__Work instructions__: Starting with the line that contains "Si -3.947 10.451 14.275" and stopping after the line that contains "O 9.772 1.73 15.268", return each line below exactly as written, with no others.
[Input for this task Boundary: Start]
Relaxed structures from a DFT study of the etch step (*O)2Si(OH)2 + H2O(g) → (*O)Si(OH)3 + *OH (H2O breaking the Si-O back bond) on α-quartz SiO2(0001) with 9.7 geminal silanols per nm²

They can include metastable forms and reference structures, such as a clean host or a free molecule. Learned potentials proposed many of the starting structures, and made any amorphous part.

A slab (H30O85Si35), relaxed in r2SCAN+rVV10 with the first 56 atoms held:
150
Lattice="12.8783 0 0 -6.4392 11.153 0 0 0 25" pbc="T T F"
O 4.898 0.035 6
H 0.004 0.703 6.009
O 0.299 1.628 6
H 8.283 2.296 6.009
O 8.578 3.221 6
H 3.683 3.89 6.009
O 3.978 4.815 6
H -0.916 5.483 6.009
O -0.621 6.408 6
H 7.363 7.076 6.009
O 7.658 8.001 6
H 2.764 8.669 6.009
O 3.058 9.595 6
H -1.836 10.263 6.009
H 6.634 0.006 6.192
H 2.035 1.599 6.192
H 10.314 3.192 6.192
H 5.714 4.786 6.192
H 1.115 6.379 6.192
H -3.484 7.972 6.192
H 4.794 9.565 6.192
O 7.541 0.274 6.441
O 2.942 1.867 6.441
O -1.658 3.46 6.441
O 6.621 5.053 6.441
O 2.022 6.647 6.441
O -2.578 8.24 6.441
O 5.701 9.833 6.441
Si 4.106 0.968 7.098
Si -0.493 2.562 7.098
Si 7.786 4.155 7.098
Si 3.187 5.748 7.098
Si -1.413 7.341 7.098
Si 6.866 8.935 7.098
Si 2.267 10.528 7.098
O 9.677 0.513 7.697
O 5.077 2.107 7.697
O 0.478 3.7 7.697
O 8.757 5.293 7.697
O 4.157 6.887 7.697
O -0.442 8.48 7.697
O -5.042 10.073 7.697
O -0.869 1.538 8.291
O 7.41 3.131 8.291
O 2.81 4.724 8.291
O -1.789 6.317 8.291
O 6.49 7.911 8.291
O 1.891 9.504 8.291
O -2.709 11.097 8.291
Si 10.744 0.739 8.89
Si 6.144 2.333 8.89
Si 1.545 3.926 8.89
Si -3.054 5.519 8.89
Si 5.225 7.113 8.89
Si 0.625 8.706 8.89
Si -3.974 10.299 8.89
O 6.616 0.912 9.48
O 2.011 2.506 9.484
O 10.306 4.105 9.492
O 5.721 5.689 9.457
O 1.085 7.285 9.494
O -3.495 8.891 9.509
O 4.771 10.468 9.481
O 10.081 1.581 10.101
O 5.45 3.161 10.086
O 0.867 4.758 10.099
O 9.141 6.358 10.089
O 4.55 7.939 10.099
O -0.055 9.539 10.095
O -4.663 11.144 10.091
Si 1.747 1.483 10.707
Si 10.039 3.075 10.708
Si 5.41 4.662 10.663
Si 0.811 6.251 10.706
Si -3.771 7.844 10.712
Si 4.504 9.437 10.695
Si -0.095 11.034 10.693
O 3.944 4.908 11.282
O 4.895 0.084 11.374
O 0.319 1.722 11.426
O 8.577 3.286 11.368
O -0.643 6.438 11.383
O 7.647 8.053 11.373
O 3.044 9.63 11.359
O 7.491 0.121 11.805
O 2.906 1.723 11.808
O -1.706 3.319 11.84
O 6.522 4.874 11.812
O 1.943 6.492 11.837
O 5.647 9.683 11.812
O -2.64 8.052 11.85
Si 3.271 5.81 12.44
Si 4.194 1.034 12.479
Si -0.408 2.656 12.535
Si 7.836 4.217 12.463
Si -1.353 7.345 12.52
Si 6.942 8.996 12.48
Si 2.341 10.575 12.467
O 4.336 6.91 12.949
O 9.867 0.505 12.96
O 5.269 2.122 12.983
O 8.858 5.361 12.952
O -0.28 8.425 13.048
O -4.858 10.084 12.984
O 0.63 3.752 13.1
O 2.9 4.914 13.725
O 3.735 0.212 13.793
O -0.895 1.807 13.825
O 7.425 3.381 13.785
O -1.821 6.482 13.809
O 6.479 8.175 13.793
O 1.88 9.757 13.778
Si 10.747 0.868 14.272
Si 6.18 2.472 14.277
Si 1.652 4.079 14.325
Si -3.149 5.687 14.276
Si 5.224 7.265 14.259
Si 0.659 8.833 14.305
Si -3.947 10.451 14.275
O 6.926 1.214 14.975
O 2.353 2.783 14.998
H 9.849 3.472 15.027
O 5.961 6.016 14.977
O 1.446 7.628 15.034
O -3.203 9.216 15.003
O 5.055 10.783 14.996
H 1.934 1.909 15.14
O 10.218 4.377 15.085
H 6.515 0.346 15.168
H 5.557 5.147 15.167
H 1.106 6.725 15.239
O 8.854 6.682 15.234
H -3.62 8.343 15.171
H 4.654 9.905 15.165
H -5.84 11.152 15.248
O 1.552 0.195 15.273
H 8.826 1.488 15.257
O 9.772 1.73 15.268
H 4.311 3.148 15.3
O 5.263 3.356 15.3
H 7.903 6.476 15.285
H 3.336 7.967 15.257
O 4.294 8.162 15.259
H -1.217 9.556 15.297
O -0.262 9.748 15.304
O 0.946 5.052 15.41
H 0.327 4.665 16.09
H -1.587 4.18 16.479
O -0.82 4.122 17.082
H -0.794 3.214 17.392

A slab (H30O85Si35), relaxed in r2SCAN+rVV10 with the first 56 atoms held:
150
Lattice="12.8783 0 0 -6.4392 11.153 0 0 0 25" pbc="T T F"
O 4.898 0.035 6
H 0.004 0.703 6.009
O 0.299 1.628 6
H 8.283 2.296 6.009
O 8.578 3.221 6
H 3.683 3.89 6.009
O 3.978 4.815 6
H -0.916 5.483 6.009
O -0.621 6.408 6
H 7.363 7.076 6.009
O 7.658 8.001 6
H 2.764 8.669 6.009
O 3.058 9.595 6
H -1.836 10.263 6.009
H 6.634 0.006 6.192
H 2.035 1.599 6.192
H 10.314 3.192 6.192
H 5.714 4.786 6.192
H 1.115 6.379 6.192
H -3.484 7.972 6.192
H 4.794 9.565 6.192
O 7.541 0.274 6.441
O 2.942 1.867 6.441
O -1.658 3.46 6.441
O 6.621 5.053 6.441
O 2.022 6.647 6.441
O -2.578 8.24 6.441
O 5.701 9.833 6.441
Si 4.106 0.968 7.098
Si -0.493 2.562 7.098
Si 7.786 4.155 7.098
Si 3.187 5.748 7.098
Si -1.413 7.341 7.098
Si 6.866 8.935 7.098
Si 2.267 10.528 7.098
O 9.677 0.513 7.697
O 5.077 2.107 7.697
O 0.478 3.7 7.697
O 8.757 5.293 7.697
O 4.157 6.887 7.697
O -0.442 8.48 7.697
O -5.042 10.073 7.697
O -0.869 1.538 8.291
O 7.41 3.131 8.291
O 2.81 4.724 8.291
O -1.789 6.317 8.291
O 6.49 7.911 8.291
O 1.891 9.504 8.291
O -2.709 11.097 8.291
Si 10.744 0.739 8.89
Si 6.144 2.333 8.89
Si 1.545 3.926 8.89
Si -3.054 5.519 8.89
Si 5.225 7.113 8.89
Si 0.625 8.706 8.89
Si -3.974 10.299 8.89
O 6.645 0.91 9.455
O 2.003 2.505 9.495
O 10.303 4.112 9.512
O 5.689 5.688 9.48
O 1.096 7.285 9.479
O -3.508 8.879 9.483
O 4.786 10.478 9.493
O 10.061 1.579 10.089
O 5.469 3.158 10.099
O 0.864 4.759 10.094
O 9.134 6.365 10.09
O 4.562 7.954 10.101
O -0.068 9.534 10.086
O -4.652 11.131 10.099
Si 1.73 1.47 10.707
Si 10.026 3.065 10.714
Si 5.422 4.656 10.695
Si 0.823 6.254 10.692
Si -3.775 7.857 10.705
Si 4.52 9.448 10.709
Si -0.106 11.037 10.66
O 4.866 0.133 11.275
O 0.275 1.654 11.385
O 8.568 3.274 11.378
O 3.962 4.849 11.358
O -0.626 6.458 11.373
O 7.676 8.098 11.423
O 3.057 9.655 11.368
O 7.444 0.096 11.811
O 2.862 1.712 11.838
O 6.564 4.903 11.812
O 1.97 6.495 11.804
O -2.617 8.096 11.808
O 5.653 9.694 11.84
O -1.721 3.269 11.853
Si 4.193 1.031 12.436
Si -0.434 2.56 12.522
Si 7.86 4.219 12.483
Si 3.261 5.798 12.465
Si -1.329 7.406 12.479
Si 6.951 9.028 12.535
Si 2.316 10.586 12.463
O 5.256 2.131 12.947
O 9.782 0.571 12.955
O 8.935 5.31 12.987
O 4.35 6.878 12.956
O -0.255 8.496 12.981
[Input for this task Boundary: End]
__Exercise output__:
Si -3.947 10.451 14.275
O 6.926 1.214 14.975
O 2.353 2.783 14.998
H 9.849 3.472 15.027
O 5.961 6.016 14.977
O 1.446 7.628 15.034
O -3.203 9.216 15.003
O 5.055 10.783 14.996
H 1.934 1.909 15.14
O 10.218 4.377 15.085
H 6.515 0.346 15.168
H 5.557 5.147 15.167
H 1.106 6.725 15.239
O 8.854 6.682 15.234
H -3.62 8.343 15.171
H 4.654 9.905 15.165
H -5.84 11.152 15.248
O 1.552 0.195 15.273
H 8.826 1.488 15.257
O 9.772 1.73 15.268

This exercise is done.